◆ Your objective
Give again the lines of the data from its first line through the line with "O 10.806 6.303 12.77". Change nothing.

◆ Provided records
O 3.465 10.607 11.056
O 7.87 7.121 11.172
O 6.057 10.616 11.299
O 8.694 9.736 11.521
Ga 2.709 3.927 11.629
O 5.958 4.739 11.633
In 1.545 10.11 11.737
O 5.305 7.871 11.83
Zn 10.542 4.637 11.911
O 0.889 1.104 12.067
O 2.994 5.677 12.212
In 9.637 7.952 12.247
O 2.706 8.262 12.252
In 7.55 0.351 12.51
Zn 6.919 3.394 12.635
O 10.806 6.303 12.77
In 6.679 6.388 12.759
In 4.373 9.637 12.765
Zn 1.472 7.058 13.179
O 0.301 9.04 13.287
O 2.562 3.405 13.385
O 6.127 1.878 13.463
O 8.078 4.733 13.49
O 10.335 3.48 13.591
O 8.992 0.747 13.813
O 8.173 7.55 13.815
O 2.428 10.483 13.777
In 0.924 2.087 13.877
O 5.645 10.507 14.133
In 3.435 5.047 14.27
O 5.256 6.194 14.367
Si 1.125 9.848 14.476
Si 9.16 4.109 14.564
Si 5.591 1.018 14.746
O 0.154 0.07 14.968
O 2.15 6.502 15.056
Si 9.508 10.996 15.12
O 4.121 1.506 15.225
Si 8.159 8.105 15.339
O 8.933 9.509 15.271
O 8.291 3.032 15.404
O 4.015 8.224 15.558
O 1.623 2.487 15.706
O 9.826 5.046 15.725
Si 5.284 7.215 15.67
O 6.585 8.129 15.748
O 1.426 8.911 15.743
O 6.585 1.175 16.025
Si 2.516 7.764 16.04
Si 3.14 2.396 16.141
O 3.862 3.964 16.145
O 9.173 0.792 16.472
Si 7.976 1.873 16.483
O 8.869 7.268 16.501
O 5.071 6.204 16.914
Si 9.374 5.851 17.073
Si 4.633 4.735 17.421
O 2.564 7.519 17.615
O 3.133 1.931 17.669
O 5.896 3.877 17.855
O 8.191 5.085 17.866
O 7.975 2.44 17.989
O 10.525 6.157 18.165
O 0.724 0.775 18.428
Si 7.383 3.844 18.507
O 3.613 4.838 18.639
Si 1.997 1.76 18.805
Si 2.564 7.92 19.19
O 1.385 3.179 19.271
O 9.842 9.775 19.29
O 2.977 9.456 19.458
Si 10.838 0.046 19.591
Si 10.838 6.546 19.718
O 1.107 7.537 19.746
O 2.877 1.075 19.984
O 3.627 7.041 20.01
O 7.365 3.879 20.116
Si 3.784 5.451 20.143
O 9.915 1.131 20.391
O 0.124 5.152 20.514
O 9.678 7.42 20.459
Si 2.546 10.595 20.539
Si 9.278 8.983 20.637
Si 1.253 3.992 20.665
O 5.253 5.244 20.707
O 0.949 10.498 20.65
O 2.655 4.729 21.034
O 7.688 9.04 21.013
Si 6.493 4.467 21.354
Si 9.391 0.584 21.833
O 0.98 2.875 21.808
O 9.813 9.969 21.877
O 7.769 0.535 21.953
O 3.18 10.466 21.994
O 7.357 5.505 22.214
O 5.878 3.281 22.264
Si 7.231 10.009 22.261
O 5.641 9.881 22.362
O 10.042 1.512 22.983
Si 4.384 10.624 23.033
Si 0.461 2.271 23.199
O 4.84 1.131 23.378
O 9.611 4.971 23.407
O 8.857 7.397 23.407
Si 8.259 5.879 23.495
Si 5.295 2.651 23.61
O 7.818 9.709 23.76
O 1.387 1.226 24.057
O 3.948 3.394 24.2
O 0.478 3.486 24.261
O 0.922 6.028 24.307
Si 8.868 8.663 24.413
O 3.884 9.949 24.414
Si 10.771 4.901 24.501
O 6.444 2.809 24.764
O 3.202 7.373 24.843
O 7.511 5.621 24.882
O 10.284 9.224 24.899
Si 2.039 6.395 25.417
Si 3.999 8.68 25.391
O 5.581 8.338 25.48
Si 1.202 1.285 25.674
Si 3.457 3.549 25.726
O 8.176 8.137 25.826
O 2.736 4.979 25.945
O 10.212 4.925 26.054
O 10.782 1.844 26.231
O 2.373 2.382 26.285
O 1.524 10.833 26.314
Si 6.349 2.899 26.376
O 1.285 7.173 26.627
Si 6.744 8.239 26.562
O 4.75 3.189 26.69

A periodic cell (AlGa19In20O150Si35Zn20, charge -1, net moment 1 μB), relaxed in r2SCAN:
245
Lattice="11 0 0 0 11 0 0 0 26.7144" pbc="T T T"
O 6.983 1.452 0.136
In 8.409 5.807 0.114
In 10.991 9.027 0.067
O 3.51 9.052 0.145
Zn 9.021 1.148 0.233
O 7.246 3.961 0.526
Zn 10.715 3.51 0.629
O 6.704 6.928 0.74
O 6.8 9.507 0.908
O 9.744 10.534 0.988
Zn 5.917 0.211 1.053
Ga 2.538 10.522 1.11
Zn 2.653 7.562 1.251
O 9.716 7.781 1.268
O 3.952 6.242 1.685
O 4.222 0.044 1.8
O 9.514 2.395 1.77
Zn 2.338 2.55 1.752
O 1.43 9.174 1.809
O 1.005 4.063 2.024
O 9.066 5.321 2.106
O 1.612 0.846 2.153
In 8.489 9.22 2.271
Zn 10.687 6.558 2.381
Zn 10.549 0.732 2.455
In 7.883 3.436 2.587
In 5.71 6.668 2.597
O 3.559 3.339 2.933
O 1.479 6.836 2.939
In 2.837 5.245 3.196
O 6.587 1.978 3.326
O 7.465 7.641 3.455
Ga 4.55 10.259 3.474
O 8.931 10.819 3.535
O 6.733 5.064 3.645
Ga 1.617 8.591 3.645
O 3.523 8.751 3.697
In 0.057 3.627 3.831
O 6.354 10.191 3.757
Ga 8.473 5.977 3.856
Zn 4.811 2.397 4.019
O 0.146 1.641 4.242
Zn 1.902 0.832 4.277
Ga 7.35 0.671 4.428
O 9.12 4.069 4.409
O 4.428 6.261 4.419
O 10.055 6.739 4.428
O 3.846 0.633 4.487
O 0.905 10.019 4.619
O 1.551 4.65 5.083
Zn 6.875 8.681 5.117
Zn 10.072 0.096 5.155
Ga 5.716 5.143 5.337
Ga 3.71 7.717 5.457
O 1.789 7.789 5.546
O 8.617 1.349 5.646
O 4.557 3.64 5.593
O 5.015 9.023 5.96
Ga 2.761 3.616 6.141
In 0.242 6.335 6.127
O 6.644 6.741 6.122
O 8.299 9.577 6.098
O 6.16 0.988 6.237
O 2.345 1.799 6.279
In 9.009 3.252 6.421
O 7.017 4.231 6.432
In 4.289 0.094 6.512
Ga 1.083 9.483 6.468
O 10.97 10.969 6.935
O 3.975 6.67 7.032
O 9.53 5.311 7.149
Zn 7.835 0.391 7.284
Zn 6.12 2.701 7.317
Ga 7.712 5.803 7.338
O 2.682 9.901 7.271
Ga 0.875 1.484 7.417
O 10.87 3.018 7.418
O 10.866 8.314 7.444
Zn 5.557 7.759 7.489
Ga 9.049 8.846 7.573
O 2.811 4.104 7.906
O 8.02 2.271 8.139
O 1.074 6.09 8.191
Ga 2.986 5.942 8.375
O 8.195 7.419 8.366
O 4.427 0.661 8.59
Zn 10.976 4.514 8.658
O 8.371 10.137 8.781
Zn 3.341 2.498 8.874
O 5.412 8.758 9.049
O 1.659 1.422 9.086
O 5.42 3.147 9.069
O 7.125 5.294 9.086
Ga 0.665 7.797 9.226
In 3.536 9.732 9.172
O 2.588 7.726 9.553
Ga 8.603 2.691 9.811
O 4.221 5.731 9.801
Ga 8.696 6.178 9.812
Al 5.668 4.694 9.902
O 0.505 9.555 10.033
Zn 9.847 10.571 10.003
O 9.965 1.504 10.162
O 9.464 4.387 10.15
O 10.33 7.048 10.242
In 7.048 8.963 10.273
In 5.296 1.371 10.428
Ga 0.697 1.989 10.519
O 1.032 3.808 10.846
O 3.648 2.592 10.862
O 7.372 2.138 11.11
Ga 3.705 7.079 11.107
O 3.484 10.593 11.06
O 7.887 7.14 11.182
O 6.095 10.624 11.317
O 8.749 9.748 11.522
Ga 2.738 3.907 11.651
O 5.955 4.744 11.659
In 1.567 10.108 11.74
Zn 10.573 4.686 11.897
O 5.301 7.854 11.862
O 0.892 1.092 12.104
O 2.996 5.679 12.218
In 9.665 7.947 12.236
O 2.712 8.262 12.281
In 7.653 0.396 12.43
Zn 6.917 3.396 12.639
In 6.686 6.408 12.748
In 4.417 9.65 12.732
O 10.777 6.297 12.865
Zn 1.463 7.053 13.151
O 0.305 9.061 13.315
O 2.596 3.422 13.433
O 6.193 1.848 13.487
O 8.06 4.734 13.545
O 10.331 3.467 13.609
O 8.168 7.577 13.832
O 2.442 10.5 13.806
O 8.976 0.729 13.877
In 0.951 2.11 13.88
In 3.464 5.092 14.247
O 5.602 10.478 14.197
O 5.288 6.217 14.405
Si 1.141 9.861 14.489
Si 9.168 4.1 14.574
Si 5.62 0.996 14.749
O 0.169 0.069 15.018
O 2.167 6.505 15.083
O 4.163 1.546 15.226
Si 9.529 10.983 15.162
Si 8.17 8.106 15.355
O 8.974 9.493 15.355
O 8.307 3.035 15.452
O 4.032 8.234 15.616
O 1.639 2.475 15.734
Si 5.306 7.236 15.699
O 9.853 5.021 15.75
O 6.604 8.153 15.803
O 1.444 8.924 15.768
Si 2.525 7.769 16.048
O 6.597 1.155 16.053
Si 3.168 2.422 16.124
O 3.883 3.994 16.152
O 9.188 0.785 16.517
Si 7.985 1.858 16.5
O 8.857 7.235 16.516
O 5.107 6.225 16.955
Si 9.398 5.834 17.077
Si 4.655 4.75 17.422
O 2.558 7.511 17.632
O 3.181 1.961 17.663
O 5.917 3.896 17.871
O 8.245 5.063 17.915
O 7.966 2.418 18.017
O 10.561 6.168 18.157
O 0.76 0.785 18.397
Si 7.401 3.833 18.525
O 3.636 4.843 18.648
Si 2.029 1.778 18.773
Si 2.579 7.92 19.195
O 9.879 9.775 19.249
O 1.403 3.189 19.252
O 2.998 9.457 19.456
Si 10.865 0.056 19.552
Si 10.858 6.549 19.711
O 1.129 7.539 19.776
O 2.902 1.087 19.956
O 3.644 7.046 20.021
O 7.371 3.875 20.136
Si 3.801 5.454 20.147
O 9.933 1.141 20.336
O 9.689 7.428 20.432
O 0.134 5.15 20.504
Si 2.568 10.614 20.52
Si 9.296 8.995 20.597
O 0.97 10.517 20.622
Si 1.265 3.989 20.655
O 5.263 5.247 20.725
O 2.662 4.733 21.029
O 7.703 9.059 20.955
Si 6.492 4.448 21.376
Si 9.398 0.6 21.779
O 0.991 2.86 21.779
O 9.829 9.989 21.823
O 7.775 0.55 21.868
O 3.206 10.5 21.969
O 5.857 3.241 22.238
Si 7.247 10.026 22.213
O 7.336 5.466 22.269
O 5.656 9.883 22.309
O 10.037 1.528 22.93
Si 4.408 10.614 23.022
Si 0.463 2.269 23.182
O 4.89 1.104 23.396
O 9.623 5.01 23.404
O 8.79 7.422 23.357
Si 8.257 5.891 23.532
Si 5.31 2.639 23.618
O 7.857 9.761 23.697
O 1.38 1.218 24.023
O 3.952 3.369 24.177
O 0.472 3.492 24.217
O 0.943 6.013 24.28
Si 8.867 8.68 24.382
O 3.879 9.911 24.362
Si 10.777 4.905 24.507
O 6.47 2.845 24.741
O 3.222 7.352 24.801
O 10.315 9.162 24.829
O 7.565 5.654 24.939
Si 2.059 6.381 25.396
Si 3.995 8.666 25.379
O 5.581 8.345 25.452
Si 1.208 1.27 25.657
Si 3.464 3.526 25.715
O 8.149 8.216 25.784
O 2.757 4.964 25.907
O 10.233 4.911 26.052
O 10.785 1.836 26.183
O 2.382 2.366 26.239
O 1.538 10.811 26.257
Si 6.378 2.918 26.368
O 1.304 7.155 26.592
Si 6.733 8.278 26.555
O 4.769 3.183 26.654

A periodic cell (AlGa19In20O150Si35Zn20), relaxed in r2SCAN:
245
Lattice="11 0 0 0 11 0 0 0 26.7144" pbc="T T T"
In 8.387 5.787 0.102
In 10.984 9.039 0.081
Zn 9.016 1.164 0.248
O 6.976 1.452 0.165
O 3.512 9.061 0.163
O 7.239 3.954 0.543
Zn 10.716 3.522 0.631
O 6.697 6.913 0.754
O 6.791 9.491 0.919
Zn 5.89 0.181 1.007
O 9.736 10.551 1.006
Ga 2.535 10.527 1.122
Zn 2.652 7.57 1.253
O 9.722 7.816 1.31
Zn 2.343 2.556 1.742
O 3.946 6.247 1.7
O 4.22 0.053 1.811
O 9.525 2.414 1.8
O 1.431 9.181 1.827
O 1.006 4.078 2.034
O 9.063 5.334 2.109
O 1.615 0.855 2.173
In 8.48 9.238 2.282
Zn 10.69 6.565 2.375
Zn 10.553 0.735 2.462
In 7.88 3.444 2.598
In 5.708 6.666 2.604
O 3.526 3.335 2.973
O 1.474 6.84 2.956
In 2.825 5.25 3.2
O 6.588 2.007 3.371
O 7.456 7.649 3.467
Ga 4.551 10.269 3.482
O 8.925 10.828 3.552
O 6.737 5.073 3.656
Ga 1.617 8.596 3.653
O 3.523 8.76 3.716
In 0.044 3.617 3.815
O 6.353 10.2 3.774
Ga 8.474 5.99 3.853
Zn 4.805 2.405 4.037
Zn 1.904 0.84 4.282
O 0.145 1.644 4.261
Ga 7.349 0.68 4.443
O 9.127 4.076 4.419
O 4.424 6.264 4.424
O 10.052 6.741 4.442
O 3.847 0.636 4.504
O 0.908 10.021 4.631
O 1.524 4.65 5.092
Zn 6.872 8.689 5.127
Zn 10.07 0.099 5.165
Ga 5.712 5.148 5.344
Ga 3.707 7.722 5.463
O 4.545 3.654 5.608
O 1.783 7.787 5.559
O 8.617 1.352 5.664
O 5.014 9.024 5.974
Ga 2.746 3.626 6.147
In 0.233 6.34 6.136
O 6.638 6.742 6.127
O 8.296 9.581 6.108
O 6.157 0.991 6.253
O 2.34 1.808 6.286
In 9.008 3.256 6.429
O 7.017 4.232 6.43
In 4.291 0.091 6.524
Ga 1.08 9.486 6.476
O 10.968 10.971 6.942
O 3.97 6.671 7.034
O 9.53 5.314 7.143
Zn 7.836 0.396 7.299
Zn 6.12 2.708 7.319
Ga 7.712 5.806 7.335
O 2.68 9.902 7.278
Ga 0.869 1.488 7.422
O 10.865 3.023 7.428
O 10.858 8.319 7.448
Zn 5.555 7.754 7.495
Ga 9.041 8.85 7.584
O 2.795 4.113 7.911
O 8.013 2.277 8.149
O 1.062 6.092 8.186
Ga 2.975 5.952 8.377
O 8.192 7.415 8.361
O 4.422 0.661 8.598
Zn 10.984 4.509 8.68
O 8.357 10.134 8.793
Zn 3.33 2.505 8.875
O 1.656 1.422 9.088
O 5.407 3.156 9.063
O 7.119 5.293 9.079
O 5.404 8.756 9.05
Ga 0.649 7.801 9.229
In 3.533 9.733 9.179
O 2.571 7.73 9.548
Ga 8.594 2.687 9.823
O 4.214 5.743 9.799
Ga 8.685 6.177 9.813
Al 5.661 4.702 9.899
O 0.474 9.554 10.04
Zn 9.815 10.574 10.033
O 9.96 1.504 10.158
O 9.455 4.385 10.151
O 10.318 7.044 10.238
In 7.023 8.961 10.293
In 5.298 1.39 10.424
Ga 0.691 1.984 10.521
O 1.023 3.809 10.831
O 3.643 2.594 10.859
O 7.358 2.131 11.114
Ga 3.695 7.073 11.116
O 3.459 10.579 11.063
O 7.871 7.137 11.178
O 6.066 10.634 11.3
O 8.712 9.743 11.535
O 5.954 4.746 11.65
Ga 2.726 3.901 11.655
In 1.545 10.101 11.741
Zn 10.562 4.677 11.905
O 5.291 7.865 11.861
O 0.888 1.092 12.105
O 2.994 5.669 12.22
In 9.647 7.944 12.243
O 2.695 8.249 12.278
In 7.592 0.378 12.468
Zn 6.916 3.401 12.642
In 4.382 9.644 12.748
In 6.674 6.405 12.752
O 10.767 6.297 12.854
Zn 1.453 7.041 13.162
O 0.288 9.06 13.3
O 2.574 3.413 13.43
O 6.158 1.871 13.485
O 8.059 4.738 13.533
O 10.323 3.47 13.605
O 8.154 7.571 13.827
O 2.432 10.481 13.8
O 8.966 0.729 13.86
In 0.929 2.102 13.889
O 5.618 10.495 14.16
In 3.445 5.074 14.261
O 5.267 6.207 14.393
Si 1.124 9.852 14.484
Si 9.159 4.104 14.575
Si 5.601 1.008 14.749
O 0.154 0.067 15
O 2.151 6.496 15.08
O 4.137 1.523 15.233
Si 9.511 10.983 15.15
O 8.955 9.492 15.335
O 8.296 3.034 15.44
Si 8.152 8.104 15.352
O 4.012 8.23 15.591
O 1.623 2.469 15.735
O 9.839 5.027 15.748
Si 5.286 7.229 15.688
O 6.582 8.149 15.782
O 1.419 8.91 15.756
O 6.585 1.16 16.043
Si 2.509 7.763 16.046
Si 3.15 2.408 16.136
O 3.869 3.979 16.152
O 9.174 0.785 16.504
Si 7.974 1.862 16.497
O 8.838 7.237 16.513
O 5.081 6.218 16.94
Si 9.383 5.837 17.081
Si 4.64 4.744 17.424
O 2.552 7.517 17.627
O 3.161 1.953 17.674
O 5.907 3.893 17.864
O 8.228 5.063 17.911
O 7.958 2.42 18.012
O 10.543 6.173 18.161
O 0.744 0.782 18.414
Si 7.388 3.832 18.525
O 3.624 4.838 18.649
Si 2.014 1.772 18.792
Si 2.57 7.921 19.195
O 1.392 3.186 19.267
O 9.861 9.778 19.268
O 2.986 9.458 19.457
Si 10.851 0.054 19.572
Si 10.846 6.55 19.716
O 1.12 7.536 19.771
O 2.889 1.083 19.973
O 3.639 7.045 20.013
O 7.357 3.869 20.135
Si 3.79 5.453 20.149
O 9.925 1.14 20.363
O 9.682 7.428 20.445
O 0.121 5.151 20.508
Si 2.557 10.605 20.531
Si 9.286 8.993 20.617
O 0.959 10.508 20.636
Si 1.253 3.993 20.665
O 5.252 5.243 20.727
O 2.65 4.739 21.034
O 7.694 9.056 20.981
Si 6.484 4.449 21.377
Si 9.393 0.596 21.806
O 0.982 2.871 21.798
O 9.821 9.984 21.847
O 7.771 0.547 21.905
O 3.195 10.482 21.981
Si 7.24 10.022 22.238
O 5.854 3.251 22.256
O 7.336 5.471 22.261
O 5.649 9.885 22.335
O 10.037 1.524 22.956
Si 4.394 10.616 23.032
Si 0.459 2.273 23.198
O 4.862 1.113 23.398
O 9.612 4.995 23.416
O 8.797 7.41 23.377
Si 8.248 5.882 23.531
Si 5.297 2.642 23.627
O 7.843 9.744 23.726
O 1.38 1.226 24.045
O 3.945 3.379 24.197
O 0.469 3.492 24.243
O 0.93 6.019 24.298
Si 8.863 8.669 24.398
O 3.876 9.922 24.384
Si 10.769 4.905 24.516
O 6.454 2.829 24.761
O 3.207 7.359 24.823
O 7.543 5.637 24.934
O 10.304 9.166 24.853
Si 2.046 6.387 25.412
Si 3.99 8.671 25.39
O 5.573 8.337 25.467
Si 1.201 1.277 25.673
Si 3.457 3.536 25.731
O 8.151 8.186 25.804
O 2.744 4.971 25.931
O 10.222 4.917 26.064
O 10.781 1.843 26.21
O 2.376 2.373 26.268
O 1.528 10.818 26.279
Si 6.364 2.914 26.383
O 1.291 7.159 26.615
Si 6.729 8.26 26.563
O 4.758 3.189 26.679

◆ Response to the task
O 3.465 10.607 11.056
O 7.87 7.121 11.172
O 6.057 10.616 11.299
O 8.694 9.736 11.521
Ga 2.709 3.927 11.629
O 5.958 4.739 11.633
In 1.545 10.11 11.737
O 5.305 7.871 11.83
Zn 10.542 4.637 11.911
O 0.889 1.104 12.067
O 2.994 5.677 12.212
In 9.637 7.952 12.247
O 2.706 8.262 12.252
In 7.55 0.351 12.51
Zn 6.919 3.394 12.635
O 10.806 6.303 12.77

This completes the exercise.